### Exercise objective
In the material below, the required lines run from the one containing "Ba 5.508 12.599 10.641" through the one containing "O 6.441 12.703 18.146". Copy those lines exactly, ends included, and nothing else.

### Supplied material
Relaxed surfaces of Ba9Nb10O30 (P-1)

Miller indices refer to the conventional cell with roughly a = 9.2 Å, b = 9.2 Å, c = 9.2 Å, alpha = 101.5°, beta = 113.5°, gamma = 90.0°. A slab's termination, or an adsorbate's site, needn't be the most stable one. Unless it was free, the lattice is the bulk crystal's, which may come from another functional.

A (010) slab (18 Ba, 20 Nb and 60 O atoms), relaxed in r2SCAN with the first 49 atoms held:
98
Lattice="9.128 0 0 -3.6455 8.3628 0 0 0 33.1676" pbc="T T F"
O 0.919 3.381 12.351
Ba 3.66 7.563 12.351
O -1.816 4.18 12.793
Nb 2.746 4.178 12.798
O 0.921 8.358 12.794
O 4.571 4.976 13.244
Ba 1.83 0.77 13.287
O 8.222 1.592 13.686
O 1.834 5.771 13.684
Nb 6.415 5.793 13.724
Ba 5.488 2.376 14.13
O -0.889 6.561 14.089
O 5.464 7.369 14.546
O 2.744 3.183 14.575
Nb 0.893 7.363 14.6
Ba -0.01 4.018 15.042
O 2.749 8.159 15.023
O 3.682 0.622 15.445
O 6.39 4.738 15.443
Nb 8.25 0.573 15.489
O 0.902 1.433 15.903
Ba 3.701 5.583 15.925
O 0.965 6.354 16.346
Nb 2.733 2.151 16.366
O 7.308 2.184 16.356
O 4.572 2.981 16.801
O 1.836 3.778 17.246
Nb 6.411 3.812 17.236
O 4.533 7.971 17.256
Ba 5.442 0.38 17.677
O -0.886 4.529 17.7
Nb 0.893 5.39 18.114
O 2.754 1.225 18.16
O 5.462 5.341 18.157
Ba 0.025 1.945 18.56
O 2.748 6.167 18.579
O 6.4 2.779 19.028
Nb 4.605 6.962 19.002
O 0.034 6.956 19.057
Ba 3.655 3.587 19.473
O -2.741 7.764 19.513
Nb 2.729 0.17 19.879
O 7.309 0.192 19.919
O 0.922 4.371 19.917
Ba -1.815 5.193 20.315
O 4.572 0.986 20.358
O 1.831 1.783 20.809
Nb 6.398 1.785 20.804
O 4.577 5.968 20.809
O -1.265 3.544 7.288
O 3.639 4.808 8.36
O 0.753 0.61 8.529
Nb -0.83 4.751 8.538
Ba 7.29 1.298 8.674
O 0.968 5.294 8.762
Ba 2.152 2.68 9.225
O -1.948 6.157 9.171
Nb 2.796 6.084 9.322
O 4.704 2.041 9.359
O 4.513 7.086 9.737
O 1.84 7.784 10.047
Nb -2.775 7.878 10.015
O -0.929 3.586 10.074
O 2.73 0.217 10.563
Ba 5.447 4.396 10.556
Nb 4.574 0.996 10.917
O 2.729 5.2 11.03
O 0.009 0.991 11.083
O 6.418 1.759 11.467
Ba -0.004 6.052 11.517
Nb -0.879 2.573 11.946
O 3.653 2.602 11.885
O -2.718 6.761 11.9
Ba 1.818 6.74 21.219
O -0.882 2.554 21.253
Nb 0.89 3.394 21.644
O 5.489 3.36 21.721
O -0.916 7.554 21.713
Ba 5.486 8.258 22.044
O 2.718 4.199 22.144
O -0.001 4.964 22.503
O 6.418 0.752 22.586
Nb 4.575 4.965 22.676
Ba 3.688 1.573 23.048
O 6.409 5.728 23.059
O 0.951 2.408 23.619
Nb -0.871 6.417 23.579
O 3.659 6.552 23.556
O 0.993 7.208 23.859
O 4.418 3.934 24.257
Nb 2.65 8.228 24.271
Ba 6.922 3.296 24.516
O -1.641 8.133 24.476
Nb 0.755 1.077 24.93
Ba 1.886 4.741 24.859
O 8.076 0.68 25.011
O -0.718 5.328 25.073
O 5.427 1.151 25.208

A (100) slab (18 Ba, 20 Nb and 60 O atoms), relaxed in r2SCAN with the first 44 atoms held:
98
Lattice="9.128 0 0 1.8224 8.9371 0 0 0 32.4684" pbc="T T F"
O 8.224 1.123 12.906
O 6.399 3.356 12.905
O 4.571 5.591 12.906
O 2.743 7.827 12.908
Nb 0.923 0.748 13.739
O 5.489 0.753 13.741
Ba 3.655 2.985 13.748
O 1.835 5.22 13.74
Nb 6.41 5.233 13.773
Ba 9.117 7.436 13.781
O 8.241 4.835 14.529
O 6.389 7.102 14.534
O 2.748 0.375 14.575
O 0.921 2.613 14.569
O 0.011 0.009 15.405
Ba 7.313 2.289 15.424
O 5.461 4.452 15.378
Nb 10.02 4.5 15.423
Ba 3.7 6.697 15.419
Nb 6.414 8.908 15.431
O 4.576 1.868 16.239
O 2.748 4.106 16.238
O 10.092 6.347 16.225
O 8.239 8.613 16.229
Ba 1.837 1.497 17.071
O 9.161 3.701 17.067
Nb 4.604 3.755 17.068
O 5.463 8.231 17.075
Nb 10.02 8.176 17.073
O 8.226 1.127 17.903
O 6.386 3.318 17.913
O 4.532 5.585 17.917
O 2.749 7.826 17.904
Ba 5.489 0.705 18.718
O 3.663 2.985 18.737
Nb 8.21 3.023 18.711
Ba 1.796 5.235 18.723
Nb 4.604 7.432 18.719
O 9.163 7.479 18.764
O 2.753 0.382 19.573
O 0.926 2.619 19.567
O 8.235 4.83 19.608
O 6.384 7.096 19.613
Ba 5.507 4.495 20.361
O 4.427 7.336 7.207
O 7.521 2.403 7.492
Ba 5.596 0.836 8.331
O 3.96 2.842 8.947
Nb 8.339 3.077 8.937
Nb 4.646 7.512 8.924
O 9.05 7.775 8.955
O 2.754 0.371 9.544
O 0.937 2.526 9.504
O 8.142 4.875 9.507
O 6.389 7.087 9.548
O 7.283 2.212 10.308
Nb 2.838 2.309 10.305
O 3.582 6.652 10.303
Nb 8.305 6.78 10.318
Ba 5.454 4.474 10.466
Ba 1.82 8.905 10.454
O 4.538 1.832 11.329
O 2.741 4.052 11.27
O 10 6.339 11.278
O 8.181 8.546 11.336
O 1.815 1.474 12.051
Nb 6.362 1.465 12.111
Ba 9.174 3.762 12.136
Nb 2.708 5.932 12.072
O 7.286 5.952 12.051
Ba 5.51 8.219 12.138
Nb 8.237 6.72 20.348
Ba 10.944 8.932 20.33
Nb 2.781 2.268 20.379
O 7.333 2.257 20.442
O 3.679 6.726 20.449
O 4.597 1.906 21.244
O 2.791 4.118 21.243
O 10.065 6.369 21.249
O 8.26 8.581 21.248
Ba 9.157 3.737 22.004
Ba 5.498 8.218 22.007
O 1.872 1.531 22.114
O 7.349 5.993 22.118
Nb 6.367 1.467 22.177
Nb 2.708 5.937 22.181
O 8.219 1.12 23.025
O 6.398 3.356 23.027
O 4.57 5.589 23.032
O 2.739 7.818 23.035
Nb 0.909 0.738 23.612
O 5.382 0.675 23.588
O 1.741 5.123 23.59
Nb 6.386 5.211 23.614
Ba 3.61 2.944 23.831
Ba 9.079 7.418 23.813
O 1.786 1.458 25.006
O 7.261 5.93 25.01

A (110) slab (18 Ba, 20 Nb and 60 O atoms), relaxed in r2SCAN with the first 40 atoms held:
98
Lattice="9.128 0 0 -1.8231 12.7746 0 0 0 28.5746" pbc="T T F"
O 8.227 4.435 11.975
Nb 2.782 10.795 11.98
O 7.341 10.86 11.983
Ba 1.842 0.261 12.261
O 0.925 6.655 12.267
O 3.667 2.486 12.56
Nb 8.228 2.48 12.562
O 2.71 8.872 12.576
Ba 5.49 4.747 12.834
O 4.561 11.124 12.876
O 8.226 0.529 13.143
Nb 2.782 6.931 13.125
O 7.339 6.889 13.159
O 0.926 2.743 13.438
Ba -0.026 9.132 13.415
O 2.753 4.959 13.727
O 1.839 11.346 13.725
Nb 6.392 11.315 13.708
Ba 5.473 0.802 14.06
O 4.563 7.15 14.05
O 7.317 3.006 14.307
O 6.413 9.401 14.349
Nb 2.769 2.995 14.351
Ba 0.015 5.221 14.599
O -0.897 11.608 14.599
O 2.744 1.04 14.849
Nb 6.388 7.447 14.847
O 1.841 7.435 14.892
O 4.594 3.291 15.149
Ba 3.685 9.639 15.139
O 6.404 5.482 15.471
Nb 0.942 11.901 15.49
O 5.495 11.869 15.474
Ba 0.056 1.31 15.783
O -0.896 7.699 15.76
O 1.818 3.552 16.039
Nb 6.376 3.51 16.074
O 0.931 9.912 16.056
O 2.773 12.092 16.322
Ba 3.667 5.694 16.365
O 3.941 10.482 7.458
O 3.11 5.512 8.736
O 0.162 10.17 8.7
Ba 2.011 12.035 8.697
Nb 4.805 9.693 8.806
O 4.501 7.843 9.032
O 5.704 1.398 9.253
O 6.512 10.449 9.27
Ba 7.325 3.594 9.427
Ba 1.743 7.859 9.684
O 0.081 5.757 9.795
Nb 4.532 5.953 9.757
O 2.914 1.537 9.974
Nb -0.871 10.114 10.227
O 3.647 10.333 10.183
O 4.684 3.898 10.286
O 6.479 5.97 10.346
Ba 5.508 12.599 10.641
Nb 4.58 1.96 10.696
O -0.158 2.021 10.82
O -0.792 8.32 10.789
Ba 1.845 4.02 10.877
O 0.903 10.62 11.154
Nb -0.882 6.342 11.311
O 3.627 6.376 11.384
O 2.82 12.759 11.396
O 6.389 2.243 11.795
O 5.475 7.92 16.605
O 6.451 1.574 16.671
Nb 0.941 7.978 16.651
O 8.22 3.779 16.874
Ba 7.24 10.08 17.088
Nb 4.604 12.401 17.206
O 0.98 6.016 17.261
O -0.043 12.269 17.259
O 2.767 8.201 17.366
O 4.52 10.399 17.813
O 5.599 4.132 17.92
Nb 0.838 4.117 17.965
Ba 7.238 6.384 18.142
O 6.441 12.703 18.146
O 0.164 8.469 18.345
O 0.735 2.179 18.497
Nb 4.523 8.521 18.557
Ba 1.908 10.621 18.655
Nb 1.055 0.348 18.804
O 4.286 6.395 18.944
O 5.285 0.208 18.969
Ba 7.227 2.425 19.24
Nb 4.143 4.452 19.245
O 6.235 8.567 19.163
O -0.346 4.671 19.329
O 2.272 4.484 19.479
Ba 1.661 6.936 19.936
O 3.332 8.886 19.942
Nb 4.008 1.04 19.981
O 0.589 12.699 20.139
O 4.632 2.806 20.232

A (01-1) slab (18 Ba, 20 Nb and 60 O atoms), relaxed in r2SCAN with the first 34 atoms held:
98
Lattice="9.1228 0 0 3.6527 10.95 0 0 0 29.404" pbc="T T F"
Ba 5.431 4.277 12.649
O 4.56 1.522 12.666
O 6.388 6.998 12.663
Ba 7.291 9.735 12.66
O 1.823 0.917 13.342
Nb 6.385 0.912 13.343
Nb 8.238 6.383 13.315
O 4.563 9.125 13.343
O 2.748 3.625 13.376
O 3.679 6.401 13.375
O 8.21 0.308 14.02
Ba 9.143 3.077 13.987
Ba 10.944 8.483 13.996
O 10.019 5.785 14.062
O 6.385 2.437 14.702
Nb 2.725 5.178 14.666
O 7.296 5.173 14.702
O 8.212 7.912 14.702
Nb 4.575 10.645 14.738
O 9.127 10.65 14.702
O 6.404 10.038 15.342
Ba 3.627 1.797 15.417
O 4.561 4.565 15.384
Ba 5.479 7.34 15.408
O 0.9 1.248 16.028
O 3.622 9.422 16.029
O 1.824 3.957 16.062
Nb 6.385 3.961 16.061
O 2.737 6.698 16.061
Nb 8.185 9.44 16.089
O 8.21 3.351 16.738
Ba 9.132 6.088 16.744
O 10.035 8.825 16.741
Ba 7.34 0.596 16.755
O 3.346 5.907 7.98
Ba 3.551 8.523 8.066
O 4.297 3.187 8.154
O 5.177 10.717 8.248
O 6.256 8.254 8.267
Ba 1.638 2.248 8.517
Nb 10.65 5.642 8.625
O 9.276 4.507 9.317
Nb 4.131 4.623 9.28
O 10.216 7.351 9.256
Nb 6.397 9.76 9.305
O 8.271 1.895 9.406
O 11.001 10.004 9.386
Ba 5.614 1.331 9.668
Ba 7.39 6.539 9.891
O 8.261 9.529 9.87
O 6.458 3.968 10.049
O 2.808 0.687 10.541
Nb 8.184 3.322 10.603
O 4.709 6.173 10.591
Nb 10.111 8.88 10.601
O 5.425 8.967 10.719
O 3.642 3.41 10.759
Ba 9.106 0.046 11.265
O 0.912 2.663 11.355
O 11.87 8.266 11.365
O 7.297 2.141 11.997
Nb 2.73 2.163 11.975
O 8.186 4.875 12.037
Nb 4.492 7.551 11.995
O 9.055 7.665 11.956
O 10.037 10.344 11.99
Nb 0.927 2.65 17.422
O 5.44 2.745 17.395
O 6.43 5.486 17.425
Nb 2.775 8.239 17.417
O 7.356 8.18 17.397
O 8.238 10.942 17.408
O 2.719 2.192 18.028
Ba 3.676 4.881 18.146
O 4.552 7.553 18.059
O 11.918 9.797 18.624
O 10.128 4.352 18.694
Nb 4.578 1.548 18.803
O 9.048 1.681 18.822
Nb 6.348 7.022 18.795
O 10.964 7.116 18.863
O 6.296 0.943 19.353
O 8.269 6.562 19.515
Ba 9.183 9.259 19.563
Ba 7.052 3.611 19.693
O 4.453 3.027 19.992
O 5.526 5.868 19.999
Nb 8.629 0.075 20.121
Nb 9.861 5.578 20.105
O 6.222 8.561 20.118
O 3.573 0.423 20.16
Nb 5.834 10.291 20.8
Ba 3.711 7.636 20.941
O 2.332 5.565 21.102
O 9.057 4.339 21.189
O 11.275 9.966 21.225
Ba 2.273 2.861 21.316
O 0.883 0.644 21.438

A (1-11) slab (27 Ba, 30 Nb and 90 O atoms), relaxed in r2SCAN:
147
Lattice="11.5432 0 0 -2.8793 12.5712 0 0 0 31.6462" pbc="T T F"
O -0.038 4.151 7.657
Nb -0.19 5.916 8.489
O -1.347 11.038 8.6
O 7.084 11.033 8.593
O -0.023 1.02 8.839
Nb -0.022 2.887 9.118
O 9.835 6.818 9.108
Ba 2.792 0.618 9.349
Ba 8.708 0.626 9.381
O 1.175 6.733 9.377
O 3.371 8.365 9.546
Nb 8.635 11.077 9.61
Ba -0.019 9.261 10.064
Ba 5.694 9.334 10.138
O 1.473 2.932 10.188
O 10.063 2.885 10.25
O 8.663 9.265 10.223
O 4.239 2.731 10.352
O 7.299 2.8 10.371
Nb 2.76 7.136 10.739
Nb 8.752 7.163 10.772
Ba 5.787 4.998 11.021
O 3.081 5.239 11.009
O 1.229 11.612 11.079
O 4.541 11.67 11.108
O 8.553 5.271 11.167
O -1.537 11.675 11.194
O 7.316 11.705 11.182
Nb 2.955 3.305 11.596
Nb 8.604 3.306 11.648
Ba 5.778 1.207 11.986
O 7.181 7.547 11.951
O 4.296 7.554 12.013
O 1.475 7.8 12.003
O -1.483 7.691 12.067
Ba -0.001 1.313 12.212
O 2.808 1.312 12.151
O 8.72 1.325 12.183
Nb -0.018 11.896 12.526
Nb 5.796 11.89 12.589
O 5.787 9.894 12.872
O 1.492 3.627 13.04
O 4.345 3.628 13.016
O 7.209 3.623 13.041
O -0.031 9.94 12.99
Ba 2.939 9.997 12.97
Ba 8.612 9.959 13.03
O 10.074 3.623 13.073
Nb 5.771 7.91 13.427
Nb -0.014 7.943 13.473
O 5.773 5.94 13.907
O 1.463 12.217 13.923
O 4.337 12.237 13.916
Ba 2.878 5.927 13.983
Ba 8.692 5.932 13.955
O 0.026 5.976 13.956
O -1.44 12.222 14.006
O 7.255 12.25 13.974
Nb 0.015 3.999 14.37
Nb 5.768 3.959 14.433
O 4.317 8.23 14.814
O 7.249 8.227 14.82
O 1.468 8.29 14.849
Ba 8.664 1.914 14.938
O 0.008 1.991 14.918
Ba 2.888 1.956 14.891
O 5.781 1.965 14.905
O -1.434 8.282 14.874
Nb 8.625 12.535 15.444
Nb 2.948 12.557 15.389
O 1.451 4.301 15.823
O 4.32 4.284 15.822
O 7.222 4.301 15.823
O 10.124 4.318 15.824
Ba 0.011 10.587 15.823
O 2.869 10.583 15.788
O 8.696 10.591 15.858
Nb 2.94 8.638 16.202
Nb 8.617 8.617 16.257
O 2.893 6.612 16.728
O 8.664 6.637 16.741
Ba 5.78 6.688 16.708
O 1.433 0.312 16.797
O 4.335 0.321 16.773
O 7.196 0.375 16.826
O 10.127 0.373 16.832
Ba 0.014 6.647 16.755
Nb 8.677 4.643 17.214
Nb 2.886 4.603 17.276
O 1.462 8.952 17.64
O 2.875 2.626 17.691
Ba 0.024 2.676 17.663
Ba 5.752 2.671 17.691
O 8.672 2.662 17.739
O 4.31 8.924 17.672
O 7.228 8.936 17.73
O -1.441 8.957 17.724
Nb 2.916 0.659 18.173
Nb 8.673 0.693 18.219
O 1.41 4.975 18.607
O 4.37 4.979 18.573
O 7.235 4.979 18.605
O 10.1 4.974 18.631
Ba 2.953 11.214 18.616
O 0.053 11.233 18.656
Ba 8.626 11.176 18.676
O 5.778 11.28 18.774
Nb 0.04 9.278 19.121
Nb 5.769 9.284 19.057
Ba 2.903 7.289 19.434
O 0.093 7.29 19.495
O 5.724 7.278 19.463
O 1.427 0.802 19.643
O 4.384 0.911 19.579
O 10.149 1.049 19.633
O 7.264 1.055 19.696
Ba 8.666 7.395 19.66
Nb -0.054 5.298 20.05
Nb 5.84 5.297 19.998
O 5.892 3.331 20.479
O 1.559 9.498 20.452
O 4.25 9.468 20.464
O 7.024 9.504 20.538
O -0.18 3.363 20.637
Ba 8.657 3.604 20.625
O -1.207 9.561 20.567
Nb 5.693 1.44 20.874
Nb 0.141 1.466 20.907
O 7.145 5.803 21.275
O -1.338 5.871 21.294
O 4.381 5.718 21.396
O 2.903 11.908 21.423
O 1.428 5.671 21.459
Ba 5.871 11.84 21.508
Ba 0.041 11.913 21.582
Nb 2.93 10.097 22.037
O 11.074 0.238 22.1
O 1.726 1.869 22.269
Ba 0.109 7.984 22.297
Ba 5.736 7.976 22.265
O 4.61 1.785 22.538
Nb 2.923 5.715 22.529
O 2.924 7.583 22.807
O 1.369 10.136 23.046
O 4.481 10.141 23.054
Nb 3.091 2.686 23.157
O 2.939 4.451 23.989

A (20-1) slab (27 Ba, 30 Nb and 90 O atoms), relaxed in r2SCAN with the first 54 atoms held:
147
Lattice="9.121 0 0 -3.6526 16.4335 0 0 0 29.1813" pbc="T T F"
O 0.905 3.247 12.207
O 3.667 11.431 12.191
Nb -0.889 11.496 12.215
Ba 5.462 1.173 12.441
O -0.917 9.434 12.433
Nb -0.917 7.405 12.657
O 3.64 7.406 12.658
O -2.748 15.619 12.657
O -0.92 5.375 12.884
O 3.642 3.345 13.111
Nb 8.199 3.345 13.111
O 6.377 11.565 13.111
O 8.199 1.316 13.335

### Answer for this exercise
Ba 5.508 12.599 10.641
Nb 4.58 1.96 10.696
O -0.158 2.021 10.82
O -0.792 8.32 10.789
Ba 1.845 4.02 10.877
O 0.903 10.62 11.154
Nb -0.882 6.342 11.311
O 3.627 6.376 11.384
O 2.82 12.759 11.396
O 6.389 2.243 11.795
O 5.475 7.92 16.605
O 6.451 1.574 16.671
Nb 0.941 7.978 16.651
O 8.22 3.779 16.874
Ba 7.24 10.08 17.088
Nb 4.604 12.401 17.206
O 0.98 6.016 17.261
O -0.043 12.269 17.259
O 2.767 8.201 17.366
O 4.52 10.399 17.813
O 5.599 4.132 17.92
Nb 0.838 4.117 17.965
Ba 7.238 6.384 18.142
O 6.441 12.703 18.146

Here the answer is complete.